» **Task requirements**
What is needed is the number of lines below that contain the word "results", with no other output.

» **Data records**
bilayer GeBi2Se4 was studied in ML-r²SCAN+rVV10 (remark: this method failed a lab check), where its work of separation equals 0.302 J/m^2. Within ML-r²SCAN+rVV10, the SbS₂ bilayer (remark: this method failed a lab check) is found to have a work of separation of 0.318 J/m^2. bilayer ScZrS6 was studied in ML-r²SCAN+rVV10 (remark: this method failed a lab check), where its work of separation equals 0.325 J/m^2. bilayer PdCl2 was studied in ML-r²SCAN+rVV10 (remark: this method failed a lab check), where its work of separation equals 0.258 J/m^2. Within ML-r²SCAN+rVV10, the SnNbS₄ bilayer (remark: this method failed a lab check) is found to have a work of separation of 0.310 J/m^2. the TcMnTeO₆ bilayer was studied in ML-r²SCAN+rVV10 (remark: this method failed a lab check), where its work of separation equals 0.479 J/m^2. the Ni₂BiTe₂ bilayer was studied in ML-r²SCAN+rVV10 (remark: this method failed a lab check), where its work of separation equals 0.443 J/m^2. bilayer PtS was studied in ML-r²SCAN+rVV10 (remark: this method failed a lab check), where its work of separation equals 0.544 J/m^2.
Output of a DFT surrogate for possibly hypothetical materials.

When Pr2USe5 [Pnma] is calculated with ML-r²SCAN+rVV10 shifted to the HSE06 gap, the optical anisotropy Δn (589 nm) is 0.3.

We ran ML-r²SCAN shifted to the HSE06 gap on K2SrZn2H8 [R-3m] and found that its E_onset (direct absorption, α = 1/μm) is 5.3 eV.

We ran ML-r²SCAN on hexagonal terbium nickel carbide Tb₄Ni₁₃C₄ [P-62m] and found that its Drude plasma energy (maximum over directions) is 2.3 eV.

We ran ML-r²SCAN on orthorhombic Ba-Au compound Ba₂Au [Pbca] and found that its small-sphere absorption in water over the 700–1350 nm range is 7.0 μm²/μm³.

When LaCo3In2 [I4/mmm] is calculated with ML-r²SCAN, the E_coh per atom is 3.9 eV per atom.

When RhPd2Ge4 [Pm] is calculated with ML-r²SCAN, the reflectivity (550 nm) is 53 %.

When monoclinic yttrium scandium gallium carbide Y₂ScGaC [P2₁] is calculated with ML-r²SCAN, the C44 is 61 GPa.

We ran ML-r²SCAN on CaCd2N2 [P-3m1] and found that its vibrational free energy at 1000 K is -331 meV per atom.

When Ni2MnGa [Fm-3m] is calculated with ML-r²SCAN, the Re(ε) at 633 nm is -1.

We ran ML-r²SCAN on HP-ErAgSn and found that its reflectivity (650 nm) is 49 %.

We ran ML-r²SCAN on rhombohedral calcium copper silicide CaCuSi₂ [R-3m] and found that its ΔHf (incl. SOC) is -0.4 eV per atom.

When monoclinic cesium yttrium plutonium telluride Cs₂YPuTe₄ [P2/m] is calculated with ML-r²SCAN+rVV10, the energy separation to the next valence band of the same spin is 0.13 eV.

Surrogate-model predictions (not first-principles results)

RaAsF in Cmcm, #63 by ML-r2SCAN+rVV10 => absorptive part of the interband relative permittivity at 1 eV 0.78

Within ML-DFT (r2SCAN), ZnSb2 (100) (Pna2_1, orthorhombic) is found to have an IP of 4.64 eV.
Within ML-r2SCAN+rVV10, CsGeTe (111) (Fm-3, cubic) is found to have an IP of 3.37 eV.
HgZn2F6 (0001) (P3_112, trigonal) was studied in ML-r2SCAN+rVV10, where its IP equals 8.46 eV.
Within ML-DFT (r2SCAN), cupric hydrogen phosphate (12-32) (R-3, rhombohedral) is found to have an IP of 7.39 eV.
Within ML-r2SCAN+rVV10, the (1-12) surface of NbV2CrInO12 (P1) is found to have an IP of 8.11 eV.
C18H15Cl2NO3 (100) (P-1, triclinic) was studied in ML-DFT (r2SCAN), where its IP equals 5.40 eV.
Within ML-DFT (r2SCAN), magnesium monoxide (10-10) (P6_3mc, hexagonal) is found to have an IP of 5.55 eV.
Within ML-r2SCAN+rVV10, GeOBr2 (0001) (P6_3/mmc, hexagonal) is found to have an IP of 7.04 eV.
ScGa3O6 (10-11) (R-3m, rhombohedral) was studied in ML-DFT (PBEsol), where its IP equals 6.95 eV.
Within ML-r2SCAN+rVV10, the (021) surface of RbPdPaS3 (Cmcm) is found to have an IP of 4.07 eV.
Within ML-DFT (r2SCAN), the (10-11) surface of CaSnBr2F2 (R32) is found to have an IP of 6.39 eV.
ordered Ga0.5Al1.5S3 (001) (P2_1, monoclinic) was studied in ML-r2SCAN+rVV10, where its IP equals 6.57 eV.
The (0001) surface of Ba2SbMoBr2Cl3 (R-3m) was studied in ML-r2SCAN+rVV10, where its IP equals 4.91 eV.
Within ML-DFT (r2SCAN), Cs2MgSnTe4 (110) (C2/c, monoclinic) is found to have an IP of 4.29 eV.
Within ML-r2SCAN+U, the (120) surface of CsCrCoRhF8 (Imma) is found to have an IP of 5.33 eV.
zinc phosphorus triselenide (010) (C2/m, monoclinic) was studied in ML-r2SCAN+rVV10, where its IP equals 5.75 eV.
Within ML-r2SCAN+rVV10, CsI4 (102) (P2_1/c, monoclinic) is found to have an IP of 5.93 eV.
H3C2 (11-1) (C2/c, monoclinic) was studied in ML-r2SCAN+rVV10, where its IP equals 5.48 eV.
MgBaN2 (31-1) (C2/m, monoclinic) was studied in ML-DFT (r2SCAN), where its IP equals 2.38 eV.
RaK2F4 (114) (I4_1/a, tetragonal) was studied in ML-DFT (r2SCAN), where its IP equals 6.26 eV.
Within ML-DFT (r2SCAN), the (118) surface of FeGaN2 (P-4m2) is found to have an IP of 4.83 eV.
Within ML-r2SCAN+rVV10, In2Se5 (110) (I4/m, tetragonal) is found to have an IP of 5.82 eV.
Within ML-r2SCAN+rVV10, cadmium aluminum selenide (110) (I-4, tetragonal) is found to have an IP of 6.15 eV.
The (001) surface of Ra2Sn3O8 (P21/c) was studied in ML-DFT (r2SCAN), where its IP equals 4.90 eV.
# Values estimated by a neural network (not first-principles results)

Crystal, Space group, Theory, Remark, top zone-centre optical mode [cm^-1]
lanthanum tantalate (LaTaO4), "P21, #4", ML-DFT (r2SCAN), without LO-TO splitting, 865
lithium orthotantalate (Li3TaO4), "P-43n, #218", ML-DFT (r2SCAN), without LO-TO splitting, 822
LuNiBi3Sb2O10, I41/a, ML-r2SCAN+U, without LO-TO splitting, 652
Y20P4S5N6O10, "Pc, #7", ML-DFT (r2SCAN), without LO-TO splitting, 655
# Predictions of a model fitted to DFT

strontium nickel oxide (SrNiO2) in No. 63, native Ni interstitial (Ni(i)), growth conditions most conducive to defect formation by ML-r2SCAN with HSE06 band edges (remark: further charges may be stable) → formation energy with the Fermi level at midgap 2.9 eV
Mo-terminated MoC (0001)–Na (110) interface by ML-r2SCAN+rVV10 (remark: this method failed a lab check) → W_sep 1.3 J/m2
Sc9Re15Ir5N7 in P-3 by ML-r²SCAN → shear modulus 120 GPa
a-Al2O3–Ba3Ag interface by ML-r²SCAN (remark: a learned potential made the glass) → ideal work of separation with unrelaxed surfaces 2.3 J/m2
Se2PdAl in No. 139 by ML-r²SCAN → predicted band gap E_g 0.0 eV
a-Nb2O5–Y2O3 (55 mol% Nb2O5, 45 mol% Y2O3) by ML-r²SCAN (remark: a learned potential made the glass) → static relative permittivity ε_r 22
NiAu2 in I4/mmm by ML-r²SCAN → shear modulus 33 GPa
Fe in No. 194, dilute In impurity by ML-r²SCAN → solution enthalpy referenced to the pure solute element 0.9 eV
TaTi$_{2}$C$_{3}$ (P$\bar{3}$m1) by ML-r²SCAN (remark: without LO-TO splitting) → highest phonon wavenumber at q = 0 (without LO–TO splitting) 720 cm^-1
NpInK$_{2}$O$_{6}$ (Fm$\bar{3}$m) by ML-r²SCANh (remark: without LO-TO splitting) → highest phonon wavenumber at q = 0 (without LO–TO splitting) 794 cm^-1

Machine-learning estimates for real and hypothetical materials (not first-principles results).

Formula	Theory	Unrelaxed work of separation [J/m²]
monolayer phosphorene on Os(0001)	ML-r2SCAN+rVV10	3.72
HfTe₂/SnSe monolayer junction	ML-r2SCAN+rVV10	0.33
Ru(11-20)/GaSe monolayer junction	ML-r2SCAN+rVV10	1.56
HfTe₂/GaS monolayer junction	ML-r2SCAN+rVV10	0.22
ZrSiSe/PtS₂ monolayer junction	ML-r2SCAN+rVV10	0.28
monolayer WSe2 on ZrSiS	ML-r2SCAN+rVV10	0.31
TaC(100)/BiOCl monolayer junction	ML-r2SCAN+rVV10	0.48
Zr(10-10)/GaS monolayer junction	ML-r2SCAN+rVV10	6.40
monolayer HfSe2 on Ti(10-11)	ML-r2SCAN+rVV10	2.43
Tl(10-10)/arsenene monolayer junction	ML-r2SCAN+rVV10	0.42
PtTe/WSe₂ monolayer junction	ML-r2SCAN+rVV10	0.33
monolayer GaSe on Ru(10-11)	ML-r2SCAN+rVV10	1.23
Mo(111)/WS₂ monolayer junction	ML-r2SCAN+rVV10	1.58
PtTe/MoSe₂ monolayer junction	ML-r2SCAN+rVV10	0.33
Ga(010)/SnS₂ monolayer junction	ML-r2SCAN+rVV10	5.67
Tl(10-10)/SnSe₂ monolayer junction	ML-r2SCAN+rVV10	0.69
Pd(100)/h-BN monolayer junction	ML-r2SCAN+rVV10	0.62
monolayer HfSe2 on CoSi2(111)	ML-r2SCAN+rVV10	0.53
monolayer GaSe on Sn(101)	ML-r2SCAN+rVV10	0.28
monolayer GaS on 1T-TaSe2	ML-r2SCAN+rVV10	0.26
Ta(111)/BiOI monolayer junction	ML-r2SCAN+rVV10	0.97
Tl(0001)/BiOCl monolayer junction	ML-r2SCAN+rVV10	0.33
Zn(0001)/MoTe₂ monolayer junction	ML-r2SCAN+rVV10	0.47
HfN(100)/α-In₂Se₃ monolayer (tetrahedral In down) junction	ML-r2SCAN+rVV10	2.12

Learned estimates of DFT results for known or invented materials.

ZnPb2Nb (Cmc21, No. 36) was studied in ML-DFT-r2SCAN, where its least unscreened plasma energy over polarisations equals 2.36 eV.
Within ML-DFT-r2SCAN, HfZrGe2Ir2Rh2 (Imm2, No. 44) is found to have a least unscreened plasma energy over polarisations of 2.23 eV.
Within ML-DFT-r2SCAN, Ta7Tc (Cmmm) is found to have a least unscreened plasma energy over polarisations of 5.04 eV.
Au24BiSn6Ga2 (P4mm, No. 99) was studied in ML-DFT-r2SCAN, where its least unscreened plasma energy over polarisations equals 4.57 eV.
Within ML-r²SCAN+rVV10, Ca2InBi5 (I4/mmm) is found to have a least unscreened plasma energy over polarisations of 5.75 eV.
Within ML-DFT-r2SCAN, Co3B (Cmcm, No. 63) is found to have a least unscreened plasma energy over polarisations of 4.43 eV.
Al2Ga4Ca3 (C2/m, No. 12) was studied in ML-DFT-r2SCAN, where its least unscreened plasma energy over polarisations equals 2.45 eV.
GaInSr6 (I4/mmm, No. 139) was studied in ML-DFT-r2SCAN, where its least unscreened plasma energy over polarisations equals 2.94 eV.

» **Answer space**
4